# What you need to do
After finding the line with "Cs (100)/LaOBr (001)" in the entries below, retype exactly each line from there through the line with "tetragonal PbTiO3 (100)/ErSb", including that final line.

┌────────

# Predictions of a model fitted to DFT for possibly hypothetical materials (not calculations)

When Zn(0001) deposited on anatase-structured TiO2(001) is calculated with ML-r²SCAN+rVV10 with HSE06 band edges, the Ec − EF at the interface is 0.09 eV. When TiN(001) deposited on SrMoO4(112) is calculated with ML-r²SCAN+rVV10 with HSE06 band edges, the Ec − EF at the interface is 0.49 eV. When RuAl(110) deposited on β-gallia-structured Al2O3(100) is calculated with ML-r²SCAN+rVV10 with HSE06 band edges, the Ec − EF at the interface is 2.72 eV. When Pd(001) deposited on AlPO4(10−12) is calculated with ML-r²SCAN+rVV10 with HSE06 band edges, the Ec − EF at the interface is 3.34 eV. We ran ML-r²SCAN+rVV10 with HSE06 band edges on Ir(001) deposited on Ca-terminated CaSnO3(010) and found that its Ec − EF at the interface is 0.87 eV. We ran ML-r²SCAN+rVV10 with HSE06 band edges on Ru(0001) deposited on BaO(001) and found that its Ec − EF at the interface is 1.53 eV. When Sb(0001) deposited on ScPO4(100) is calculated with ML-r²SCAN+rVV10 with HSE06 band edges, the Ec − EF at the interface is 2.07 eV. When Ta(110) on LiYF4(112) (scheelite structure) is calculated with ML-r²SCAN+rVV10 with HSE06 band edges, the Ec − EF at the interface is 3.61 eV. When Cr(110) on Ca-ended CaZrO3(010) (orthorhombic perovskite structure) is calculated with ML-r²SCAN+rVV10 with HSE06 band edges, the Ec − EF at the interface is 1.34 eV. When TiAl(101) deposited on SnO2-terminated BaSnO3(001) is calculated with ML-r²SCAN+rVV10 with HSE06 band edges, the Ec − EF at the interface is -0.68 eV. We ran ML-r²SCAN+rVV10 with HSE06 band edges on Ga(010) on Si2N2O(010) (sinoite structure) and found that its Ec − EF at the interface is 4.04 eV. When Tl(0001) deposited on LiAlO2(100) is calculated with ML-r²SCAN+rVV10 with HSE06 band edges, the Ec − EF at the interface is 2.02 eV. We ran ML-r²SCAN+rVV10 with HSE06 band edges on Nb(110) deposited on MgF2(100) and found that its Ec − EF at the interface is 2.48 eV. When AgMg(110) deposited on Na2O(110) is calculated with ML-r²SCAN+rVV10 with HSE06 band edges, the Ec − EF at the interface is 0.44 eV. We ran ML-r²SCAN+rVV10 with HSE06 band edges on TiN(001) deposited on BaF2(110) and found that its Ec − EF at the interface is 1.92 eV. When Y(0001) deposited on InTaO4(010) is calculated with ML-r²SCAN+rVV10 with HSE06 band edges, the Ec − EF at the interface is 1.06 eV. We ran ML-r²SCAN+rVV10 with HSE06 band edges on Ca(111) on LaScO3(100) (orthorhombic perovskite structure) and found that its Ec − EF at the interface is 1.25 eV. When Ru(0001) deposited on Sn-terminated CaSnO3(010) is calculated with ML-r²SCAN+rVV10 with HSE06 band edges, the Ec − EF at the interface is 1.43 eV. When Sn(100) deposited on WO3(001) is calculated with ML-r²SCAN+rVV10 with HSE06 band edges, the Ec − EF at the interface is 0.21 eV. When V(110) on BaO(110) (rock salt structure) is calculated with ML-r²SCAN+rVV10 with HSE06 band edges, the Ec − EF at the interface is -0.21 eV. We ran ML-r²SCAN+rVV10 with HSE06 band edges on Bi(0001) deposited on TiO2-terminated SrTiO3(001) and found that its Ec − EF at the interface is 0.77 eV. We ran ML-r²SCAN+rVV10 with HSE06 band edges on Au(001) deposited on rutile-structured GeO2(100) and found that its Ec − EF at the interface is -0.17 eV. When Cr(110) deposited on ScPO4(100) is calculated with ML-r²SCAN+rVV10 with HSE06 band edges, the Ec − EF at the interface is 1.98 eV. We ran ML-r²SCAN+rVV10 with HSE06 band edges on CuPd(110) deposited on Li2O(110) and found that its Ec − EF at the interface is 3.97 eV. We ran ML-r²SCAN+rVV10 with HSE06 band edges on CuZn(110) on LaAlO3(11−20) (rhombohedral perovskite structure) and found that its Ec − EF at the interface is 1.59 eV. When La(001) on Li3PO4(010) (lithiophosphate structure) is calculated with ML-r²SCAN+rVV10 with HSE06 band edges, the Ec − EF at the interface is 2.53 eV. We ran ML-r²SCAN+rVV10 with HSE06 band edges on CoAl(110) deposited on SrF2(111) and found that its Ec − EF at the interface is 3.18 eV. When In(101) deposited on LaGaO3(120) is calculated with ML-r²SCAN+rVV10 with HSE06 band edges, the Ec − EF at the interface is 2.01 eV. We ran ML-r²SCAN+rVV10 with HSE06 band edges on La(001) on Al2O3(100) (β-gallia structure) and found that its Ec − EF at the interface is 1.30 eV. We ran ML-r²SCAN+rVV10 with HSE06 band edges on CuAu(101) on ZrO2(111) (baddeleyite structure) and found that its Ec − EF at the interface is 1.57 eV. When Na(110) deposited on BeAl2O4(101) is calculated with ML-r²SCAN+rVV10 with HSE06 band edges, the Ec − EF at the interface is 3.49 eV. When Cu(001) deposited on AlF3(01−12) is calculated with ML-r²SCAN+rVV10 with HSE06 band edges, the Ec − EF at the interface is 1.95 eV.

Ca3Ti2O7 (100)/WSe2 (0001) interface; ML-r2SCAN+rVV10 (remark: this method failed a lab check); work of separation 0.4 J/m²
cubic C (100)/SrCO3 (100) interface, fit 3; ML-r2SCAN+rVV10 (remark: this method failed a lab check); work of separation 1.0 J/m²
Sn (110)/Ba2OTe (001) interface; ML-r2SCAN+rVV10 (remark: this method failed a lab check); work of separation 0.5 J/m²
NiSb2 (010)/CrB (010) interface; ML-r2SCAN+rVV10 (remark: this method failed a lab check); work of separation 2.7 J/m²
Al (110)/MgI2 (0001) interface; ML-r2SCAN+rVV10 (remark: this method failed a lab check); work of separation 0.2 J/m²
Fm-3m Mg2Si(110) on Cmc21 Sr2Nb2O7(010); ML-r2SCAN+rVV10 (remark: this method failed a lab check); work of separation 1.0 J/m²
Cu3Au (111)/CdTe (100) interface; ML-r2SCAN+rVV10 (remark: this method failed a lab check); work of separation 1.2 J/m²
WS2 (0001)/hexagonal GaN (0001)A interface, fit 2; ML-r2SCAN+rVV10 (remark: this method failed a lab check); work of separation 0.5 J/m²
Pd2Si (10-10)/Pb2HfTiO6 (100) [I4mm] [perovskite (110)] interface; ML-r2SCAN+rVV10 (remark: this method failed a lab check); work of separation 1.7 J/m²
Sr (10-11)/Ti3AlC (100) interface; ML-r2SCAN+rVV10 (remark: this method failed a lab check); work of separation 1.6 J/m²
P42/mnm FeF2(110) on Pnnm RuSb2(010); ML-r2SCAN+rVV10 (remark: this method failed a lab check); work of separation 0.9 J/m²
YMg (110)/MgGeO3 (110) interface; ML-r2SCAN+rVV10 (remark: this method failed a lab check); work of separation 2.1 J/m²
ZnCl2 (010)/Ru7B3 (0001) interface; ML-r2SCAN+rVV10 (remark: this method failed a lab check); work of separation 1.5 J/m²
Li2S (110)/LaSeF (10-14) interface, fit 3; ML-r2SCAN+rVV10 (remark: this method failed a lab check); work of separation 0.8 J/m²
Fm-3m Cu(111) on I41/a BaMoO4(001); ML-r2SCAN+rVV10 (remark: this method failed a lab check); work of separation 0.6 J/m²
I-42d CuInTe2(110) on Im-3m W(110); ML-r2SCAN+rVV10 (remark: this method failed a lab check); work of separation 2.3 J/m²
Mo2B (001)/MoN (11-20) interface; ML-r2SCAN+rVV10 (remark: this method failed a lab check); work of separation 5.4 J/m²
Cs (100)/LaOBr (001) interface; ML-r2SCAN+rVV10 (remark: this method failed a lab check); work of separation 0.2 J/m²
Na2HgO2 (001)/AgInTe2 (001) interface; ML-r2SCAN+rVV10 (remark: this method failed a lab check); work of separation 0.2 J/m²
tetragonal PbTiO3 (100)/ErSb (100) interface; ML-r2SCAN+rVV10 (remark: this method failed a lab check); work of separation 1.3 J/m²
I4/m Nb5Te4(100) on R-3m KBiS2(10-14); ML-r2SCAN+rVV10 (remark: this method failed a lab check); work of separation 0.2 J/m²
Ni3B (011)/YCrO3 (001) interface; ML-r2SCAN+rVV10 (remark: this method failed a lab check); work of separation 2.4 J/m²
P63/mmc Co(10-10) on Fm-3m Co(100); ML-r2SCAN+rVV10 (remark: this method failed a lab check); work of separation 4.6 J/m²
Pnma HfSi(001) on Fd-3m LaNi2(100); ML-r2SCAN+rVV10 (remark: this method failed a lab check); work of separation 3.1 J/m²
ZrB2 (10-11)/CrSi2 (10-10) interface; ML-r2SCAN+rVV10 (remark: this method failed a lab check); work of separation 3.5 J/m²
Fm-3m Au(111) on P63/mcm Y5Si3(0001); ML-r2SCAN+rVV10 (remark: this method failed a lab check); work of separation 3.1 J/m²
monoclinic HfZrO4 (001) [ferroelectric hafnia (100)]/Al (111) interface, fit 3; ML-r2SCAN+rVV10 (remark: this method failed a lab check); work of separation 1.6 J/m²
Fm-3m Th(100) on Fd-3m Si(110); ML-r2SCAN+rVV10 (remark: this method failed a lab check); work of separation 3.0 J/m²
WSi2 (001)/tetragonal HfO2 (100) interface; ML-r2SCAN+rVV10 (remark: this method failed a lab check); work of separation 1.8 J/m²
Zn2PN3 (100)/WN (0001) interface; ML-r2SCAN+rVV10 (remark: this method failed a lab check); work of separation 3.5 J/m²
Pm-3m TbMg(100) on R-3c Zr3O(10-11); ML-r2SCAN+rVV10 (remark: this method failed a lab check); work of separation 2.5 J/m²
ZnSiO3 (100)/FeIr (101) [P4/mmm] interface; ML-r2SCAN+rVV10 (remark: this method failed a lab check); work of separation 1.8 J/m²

└────────
┌────────

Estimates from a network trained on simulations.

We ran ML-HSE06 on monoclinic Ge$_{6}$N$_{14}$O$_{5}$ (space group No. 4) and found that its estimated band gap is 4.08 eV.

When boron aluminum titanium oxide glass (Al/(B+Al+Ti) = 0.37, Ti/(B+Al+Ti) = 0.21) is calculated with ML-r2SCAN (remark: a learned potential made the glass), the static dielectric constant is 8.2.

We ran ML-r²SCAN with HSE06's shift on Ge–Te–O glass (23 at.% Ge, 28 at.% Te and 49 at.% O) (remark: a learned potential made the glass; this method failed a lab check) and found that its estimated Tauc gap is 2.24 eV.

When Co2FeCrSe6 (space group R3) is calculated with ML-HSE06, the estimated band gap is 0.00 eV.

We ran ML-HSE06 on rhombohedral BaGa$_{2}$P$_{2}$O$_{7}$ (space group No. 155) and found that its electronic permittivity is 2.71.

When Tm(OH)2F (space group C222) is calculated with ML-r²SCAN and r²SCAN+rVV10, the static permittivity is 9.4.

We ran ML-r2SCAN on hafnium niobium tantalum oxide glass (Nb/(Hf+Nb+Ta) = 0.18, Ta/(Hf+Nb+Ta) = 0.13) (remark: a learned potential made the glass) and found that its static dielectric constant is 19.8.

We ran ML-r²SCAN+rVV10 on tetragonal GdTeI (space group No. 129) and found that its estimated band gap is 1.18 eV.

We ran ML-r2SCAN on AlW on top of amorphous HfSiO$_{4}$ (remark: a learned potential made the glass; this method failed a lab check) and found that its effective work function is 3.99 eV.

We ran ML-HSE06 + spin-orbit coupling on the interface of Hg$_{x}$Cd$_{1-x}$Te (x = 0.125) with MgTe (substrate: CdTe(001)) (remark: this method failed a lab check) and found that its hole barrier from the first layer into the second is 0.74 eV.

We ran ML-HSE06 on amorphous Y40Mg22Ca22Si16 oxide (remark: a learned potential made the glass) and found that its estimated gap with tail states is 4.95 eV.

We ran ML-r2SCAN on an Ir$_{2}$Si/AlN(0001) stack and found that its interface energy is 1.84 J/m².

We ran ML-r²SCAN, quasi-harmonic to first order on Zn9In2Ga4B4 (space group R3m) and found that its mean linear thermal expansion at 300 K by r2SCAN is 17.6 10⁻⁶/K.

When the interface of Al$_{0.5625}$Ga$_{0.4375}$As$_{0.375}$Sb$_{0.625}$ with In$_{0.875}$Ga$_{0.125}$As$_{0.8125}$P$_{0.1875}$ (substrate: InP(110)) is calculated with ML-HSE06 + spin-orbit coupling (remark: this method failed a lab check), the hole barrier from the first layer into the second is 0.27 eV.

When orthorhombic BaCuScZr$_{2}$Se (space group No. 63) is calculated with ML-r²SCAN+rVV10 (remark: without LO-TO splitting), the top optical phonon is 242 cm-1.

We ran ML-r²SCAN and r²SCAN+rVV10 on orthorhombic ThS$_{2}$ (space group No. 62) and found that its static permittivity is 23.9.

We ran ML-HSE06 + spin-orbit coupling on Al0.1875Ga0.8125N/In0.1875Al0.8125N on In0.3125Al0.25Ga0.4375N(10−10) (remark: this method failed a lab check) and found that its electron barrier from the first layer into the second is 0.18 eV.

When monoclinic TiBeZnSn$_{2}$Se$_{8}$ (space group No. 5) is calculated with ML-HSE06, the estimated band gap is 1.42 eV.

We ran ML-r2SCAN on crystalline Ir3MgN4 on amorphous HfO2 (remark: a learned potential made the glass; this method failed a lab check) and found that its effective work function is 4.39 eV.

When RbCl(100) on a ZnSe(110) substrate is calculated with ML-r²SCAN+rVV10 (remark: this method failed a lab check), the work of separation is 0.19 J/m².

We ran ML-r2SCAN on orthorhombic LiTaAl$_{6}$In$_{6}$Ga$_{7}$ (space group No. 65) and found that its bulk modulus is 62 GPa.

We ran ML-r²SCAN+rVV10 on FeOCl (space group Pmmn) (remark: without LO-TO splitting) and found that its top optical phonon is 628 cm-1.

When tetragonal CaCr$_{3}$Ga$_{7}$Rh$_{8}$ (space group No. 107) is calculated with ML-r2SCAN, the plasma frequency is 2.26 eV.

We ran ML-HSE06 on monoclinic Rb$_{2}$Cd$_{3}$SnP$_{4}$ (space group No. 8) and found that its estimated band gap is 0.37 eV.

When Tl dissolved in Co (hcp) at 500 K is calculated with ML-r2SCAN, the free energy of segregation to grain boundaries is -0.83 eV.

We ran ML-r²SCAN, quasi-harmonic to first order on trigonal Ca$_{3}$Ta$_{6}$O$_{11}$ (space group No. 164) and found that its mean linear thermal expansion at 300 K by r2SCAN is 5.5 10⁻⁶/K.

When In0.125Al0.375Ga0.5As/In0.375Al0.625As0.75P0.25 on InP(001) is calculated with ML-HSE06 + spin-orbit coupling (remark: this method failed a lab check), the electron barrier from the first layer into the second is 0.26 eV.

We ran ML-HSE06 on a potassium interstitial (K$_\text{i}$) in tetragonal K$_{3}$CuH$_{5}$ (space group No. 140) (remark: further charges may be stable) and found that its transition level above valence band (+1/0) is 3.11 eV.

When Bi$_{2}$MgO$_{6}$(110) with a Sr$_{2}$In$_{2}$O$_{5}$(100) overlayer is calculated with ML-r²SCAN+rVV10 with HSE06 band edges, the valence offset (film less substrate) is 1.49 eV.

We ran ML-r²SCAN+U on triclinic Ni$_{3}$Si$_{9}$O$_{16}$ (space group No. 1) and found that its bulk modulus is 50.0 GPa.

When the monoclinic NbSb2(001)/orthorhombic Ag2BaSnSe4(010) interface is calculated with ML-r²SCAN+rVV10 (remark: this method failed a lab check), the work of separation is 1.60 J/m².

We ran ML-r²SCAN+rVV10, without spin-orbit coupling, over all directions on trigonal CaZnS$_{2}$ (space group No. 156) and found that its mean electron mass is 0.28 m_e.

└────────

# Answer to this problem
Cs (100)/LaOBr (001) interface; ML-r2SCAN+rVV10 (remark: this method failed a lab check); work of separation 0.2 J/m²
Na2HgO2 (001)/AgInTe2 (001) interface; ML-r2SCAN+rVV10 (remark: this method failed a lab check); work of separation 0.2 J/m²
tetragonal PbTiO3 (100)/ErSb (100) interface; ML-r2SCAN+rVV10 (remark: this method failed a lab check); work of separation 1.3 J/m²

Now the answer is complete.